§ Problem details
Copy every line of the data that includes the string "about".

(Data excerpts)

*** Begin section ***

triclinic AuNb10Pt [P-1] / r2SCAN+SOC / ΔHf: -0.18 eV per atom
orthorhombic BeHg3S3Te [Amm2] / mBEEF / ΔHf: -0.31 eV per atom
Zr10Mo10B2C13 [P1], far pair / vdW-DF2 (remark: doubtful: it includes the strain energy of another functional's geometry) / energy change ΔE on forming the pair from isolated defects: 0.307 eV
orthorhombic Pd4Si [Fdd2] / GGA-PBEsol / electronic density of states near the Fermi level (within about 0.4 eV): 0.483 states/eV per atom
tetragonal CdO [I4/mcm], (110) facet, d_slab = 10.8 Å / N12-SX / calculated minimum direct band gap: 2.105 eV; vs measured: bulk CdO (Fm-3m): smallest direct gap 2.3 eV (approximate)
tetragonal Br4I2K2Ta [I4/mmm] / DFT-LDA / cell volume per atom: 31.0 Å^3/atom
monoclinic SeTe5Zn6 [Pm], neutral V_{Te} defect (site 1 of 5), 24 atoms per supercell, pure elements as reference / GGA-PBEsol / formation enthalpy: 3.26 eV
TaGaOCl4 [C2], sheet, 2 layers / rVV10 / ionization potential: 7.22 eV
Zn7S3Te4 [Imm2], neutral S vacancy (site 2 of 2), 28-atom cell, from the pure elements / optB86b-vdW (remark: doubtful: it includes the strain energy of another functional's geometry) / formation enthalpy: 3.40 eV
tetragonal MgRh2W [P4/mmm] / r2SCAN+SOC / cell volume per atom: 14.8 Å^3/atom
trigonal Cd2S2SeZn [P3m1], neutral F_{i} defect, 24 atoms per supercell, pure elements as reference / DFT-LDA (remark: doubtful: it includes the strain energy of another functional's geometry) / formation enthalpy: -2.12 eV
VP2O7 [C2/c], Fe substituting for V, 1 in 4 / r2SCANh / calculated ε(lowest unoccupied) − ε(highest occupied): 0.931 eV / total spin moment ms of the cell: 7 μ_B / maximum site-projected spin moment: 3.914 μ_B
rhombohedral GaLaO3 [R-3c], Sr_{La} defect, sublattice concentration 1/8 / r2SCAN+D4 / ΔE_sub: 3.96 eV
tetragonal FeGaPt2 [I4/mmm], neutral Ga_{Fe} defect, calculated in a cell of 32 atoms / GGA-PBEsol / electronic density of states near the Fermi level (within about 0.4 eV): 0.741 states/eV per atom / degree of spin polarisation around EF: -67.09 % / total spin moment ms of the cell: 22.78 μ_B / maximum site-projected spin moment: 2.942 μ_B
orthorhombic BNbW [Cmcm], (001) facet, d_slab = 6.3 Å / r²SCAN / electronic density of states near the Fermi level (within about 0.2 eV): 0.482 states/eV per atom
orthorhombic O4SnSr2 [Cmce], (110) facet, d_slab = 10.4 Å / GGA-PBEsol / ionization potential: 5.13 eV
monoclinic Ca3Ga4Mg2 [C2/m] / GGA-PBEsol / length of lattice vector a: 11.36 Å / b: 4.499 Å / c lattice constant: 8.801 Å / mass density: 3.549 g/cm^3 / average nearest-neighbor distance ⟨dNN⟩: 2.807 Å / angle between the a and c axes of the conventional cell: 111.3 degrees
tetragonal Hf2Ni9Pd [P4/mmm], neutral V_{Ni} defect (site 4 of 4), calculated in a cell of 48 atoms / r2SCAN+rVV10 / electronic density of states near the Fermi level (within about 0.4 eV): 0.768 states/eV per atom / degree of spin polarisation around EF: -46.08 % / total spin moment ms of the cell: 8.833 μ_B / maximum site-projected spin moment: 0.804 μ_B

*** End section ***

§ Response to the exercise
orthorhombic Pd4Si [Fdd2] / GGA-PBEsol / electronic density of states near the Fermi level (within about 0.4 eV): 0.483 states/eV per atom
tetragonal FeGaPt2 [I4/mmm], neutral Ga_{Fe} defect, calculated in a cell of 32 atoms / GGA-PBEsol / electronic density of states near the Fermi level (within about 0.4 eV): 0.741 states/eV per atom / degree of spin polarisation around EF: -67.09 % / total spin moment ms of the cell: 22.78 μ_B / maximum site-projected spin moment: 2.942 μ_B
orthorhombic BNbW [Cmcm], (001) facet, d_slab = 6.3 Å / r²SCAN / electronic density of states near the Fermi level (within about 0.2 eV): 0.482 states/eV per atom
tetragonal Hf2Ni9Pd [P4/mmm], neutral V_{Ni} defect (site 4 of 4), calculated in a cell of 48 atoms / r2SCAN+rVV10 / electronic density of states near the Fermi level (within about 0.4 eV): 0.768 states/eV per atom / degree of spin polarisation around EF: -46.08 % / total spin moment ms of the cell: 8.833 μ_B / maximum site-projected spin moment: 0.804 μ_B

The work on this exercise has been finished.